INSTRUCTIONS FOR THE TASK: Copy exactly the lines of the material below, starting with the first and including the line that holds "metallic glass (68".

EXERCISE DATA:
++++++++
{"compound": "amorphous In7Te82Se11", "method": "ML-r2SCAN+rVV10", "remark": "a learned potential made the glass", "mass density ρm [g/cm3]": 5.68}
{"compound": "amorphous Mg42As36Ge18Sr4 oxide", "method": "ML-r2SCAN+rVV10", "remark": "a learned potential made the glass", "mass density ρm [g/cm3]": 4.07}
{"compound": "a-GaInSnZnOx (Ga:In:Sn:Zn = 78:10:8:4)", "method": "ML-r2SCAN+rVV10", "remark": "a learned potential made the glass", "mass density ρm [g/cm3]": 5.60}
{"compound": "Co–Cu metallic glass (68 at.% Co and 32 at.% Cu)", "method": "ML-r2SCAN", "remark": "a learned potential made the glass", "mass density ρm [g/cm3]": 8.89}
{"compound": "amorphous zirconium tellurium oxide (Te/(Zr+Te) = 0.13)", "method": "ML-r2SCAN+rVV10", "remark": "a learned potential made the glass", "mass density ρm [g/cm3]": 5.49}
{"compound": "a-Al–Si–Se–S (9 at.% Al, 19 at.% Si, 10 at.% Se and 62 at.% S)", "method": "ML-r2SCAN+rVV10", "remark": "a learned potential made the glass", "mass density ρm [g/cm3]": 2.25}
{"compound": "a-Si–B–P (56 at.% Si, 27 at.% B and 17 at.% P)", "method": "ML-r2SCAN", "remark": "a learned potential made the glass", "mass density ρm [g/cm3]": 3.84}
{"compound": "amorphous Ge7Se71S22", "method": "ML-r2SCAN+rVV10", "remark": "a learned potential made the glass", "mass density ρm [g/cm3]": 3.73}
{"compound": "Mo–Fe–Al–Nb metallic glass (47 at.% Mo, 34 at.% Fe, 15 at.% Al and 4 at.% Nb)", "method": "ML-r2SCAN", "remark": "a learned potential made the glass", "mass density ρm [g/cm3]": 8.26}
{"compound": "amorphous Hf48Zr28Sc24 oxide", "method": "ML-r2SCAN+rVV10", "remark": "a learned potential made the glass", "mass density ρm [g/cm3]": 7.17}
{"compound": "amorphous Zn37S32Sn31 oxide", "method": "ML-r2SCAN+rVV10", "remark": "a learned potential made the glass", "mass density ρm [g/cm3]": 4.83}
{"compound": "a-Ca0.44Si0.36Al0.2Ox", "method": "ML-r2SCAN+rVV10", "remark": "a learned potential made the glass", "mass density ρm [g/cm3]": 2.82}
{"compound": "Ni–Si–B–P metallic glass (91 at.% Ni, 1 at.% Si, 3 at.% B and 5 at.% P)", "method": "ML-r2SCAN", "remark": "a learned potential made the glass", "mass density ρm [g/cm3]": 8.69}
{"compound": "W–Ni–P metallic glass (41 at.% W, 32 at.% Ni and 27 at.% P)", "method": "ML-r2SCAN", "remark": "a learned potential made the glass", "mass density ρm [g/cm3]": 12.81}
{"compound": "a-SiHfTiOx (Si:Hf:Ti = 44:34:22)", "method": "ML-r2SCAN+rVV10", "remark": "a learned potential made the glass", "mass density ρm [g/cm3]": 4.85}
{"compound": "Ti–Ta–Ni metallic glass (46 at.% Ti, 36 at.% Ta and 18 at.% Ni)", "method": "ML-r2SCAN", "remark": "a learned potential made the glass", "mass density ρm [g/cm3]": 9.90}
{"compound": "a-Ta0.68Zr0.24Mg0.08Ox", "method": "ML-r2SCAN+rVV10", "remark": "a learned potential made the glass", "mass density ρm [g/cm3]": 7.05}
{"compound": "a-Si0.5Y0.39Zr0.11Ox", "method": "ML-r2SCAN+rVV10", "remark": "a learned potential made the glass", "mass density ρm [g/cm3]": 3.91}
{"compound": "amorphous Ti67Mg18Zr15 oxide", "method": "ML-r2SCAN+rVV10", "remark": "a learned potential made the glass", "mass density ρm [g/cm3]": 4.10}
{"compound": "a-Zn0.51In0.21Si0.19Hf0.09Ox", "method": "ML-r2SCAN+rVV10", "remark": "a learned potential made the glass", "mass density ρm [g/cm3]": 5.69}
{"compound": "a-Si0.45Ta0.39Ga0.1Ti0.06Ox", "method": "ML-r2SCAN+rVV10", "remark": "a learned potential made the glass", "mass density ρm [g/cm3]": 4.65}
{"compound": "amorphous Nb63Ca25P12 oxide", "method": "ML-r2SCAN+rVV10", "remark": "a learned potential made the glass", "mass density ρm [g/cm3]": 4.01}
{"compound": "Fe–Si–P metallic glass (74 at.% Fe, 7 at.% Si and 19 at.% P)", "method": "ML-r2SCAN", "remark": "a learned potential made the glass", "mass density ρm [g/cm3]": 6.95}
{"compound": "a-Si0.62Li0.38Ox", "method": "ML-r2SCAN+rVV10", "remark": "a learned potential made the glass", "mass density ρm [g/cm3]": 2.32}
{"compound": "a-GaScInBiOx (Ga:Sc:In:Bi = 33:30:29:8)", "method": "ML-r2SCAN+rVV10", "remark": "a learned potential made the glass", "mass density ρm [g/cm3]": 5.70}
{"compound": "amorphous Si51Al39B10 oxide", "method": "ML-r2SCAN+rVV10", "remark": "a learned potential made the glass", "mass density ρm [g/cm3]": 2.42}
{"compound": "a-Al0.68Ti0.18Hf0.14Ox", "method": "ML-r2SCAN+rVV10", "remark": "a learned potential made the glass", "mass density ρm [g/cm3]": 4.48}
{"compound": "a-Ta0.58Ti0.28Hf0.14Ox", "method": "ML-r2SCAN+rVV10", "remark": "a learned potential made the glass", "mass density ρm [g/cm3]": 7.00}
{"compound": "a-Ta0.7Mg0.21B0.09Ox", "method": "ML-r2SCAN+rVV10", "remark": "a learned potential made the glass", "mass density ρm [g/cm3]": 6.80}
{"compound": "a-Ge–As–Se (45 at.% Ge, 36 at.% As and 19 at.% Se)", "method": "ML-r2SCAN+rVV10", "remark": "a learned potential made the glass", "mass density ρm [g/cm3]": 4.95}
{"compound": "Fe–Co–Ta–B metallic glass (76 at.% Fe, 8 at.% Co, 7 at.% Ta and 9 at.% B)", "method": "ML-r2SCAN", "remark": "a learned potential made the glass", "mass density ρm [g/cm3]": 8.63}
{"compound": "amorphous Sn46Ga44In10 oxide", "method": "ML-r2SCAN+rVV10", "remark": "a learned potential made the glass", "mass density ρm [g/cm3]": 6.16}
++++++++
COMPLETED EXERCISE:
{"compound": "amorphous In7Te82Se11", "method": "ML-r2SCAN+rVV10", "remark": "a learned potential made the glass", "mass density ρm [g/cm3]": 5.68}
{"compound": "amorphous Mg42As36Ge18Sr4 oxide", "method": "ML-r2SCAN+rVV10", "remark": "a learned potential made the glass", "mass density ρm [g/cm3]": 4.07}
{"compound": "a-GaInSnZnOx (Ga:In:Sn:Zn = 78:10:8:4)", "method": "ML-r2SCAN+rVV10", "remark": "a learned potential made the glass", "mass density ρm [g/cm3]": 5.60}
{"compound": "Co–Cu metallic glass (68 at.% Co and 32 at.% Cu)", "method": "ML-r2SCAN", "remark": "a learned potential made the glass", "mass density ρm [g/cm3]": 8.89}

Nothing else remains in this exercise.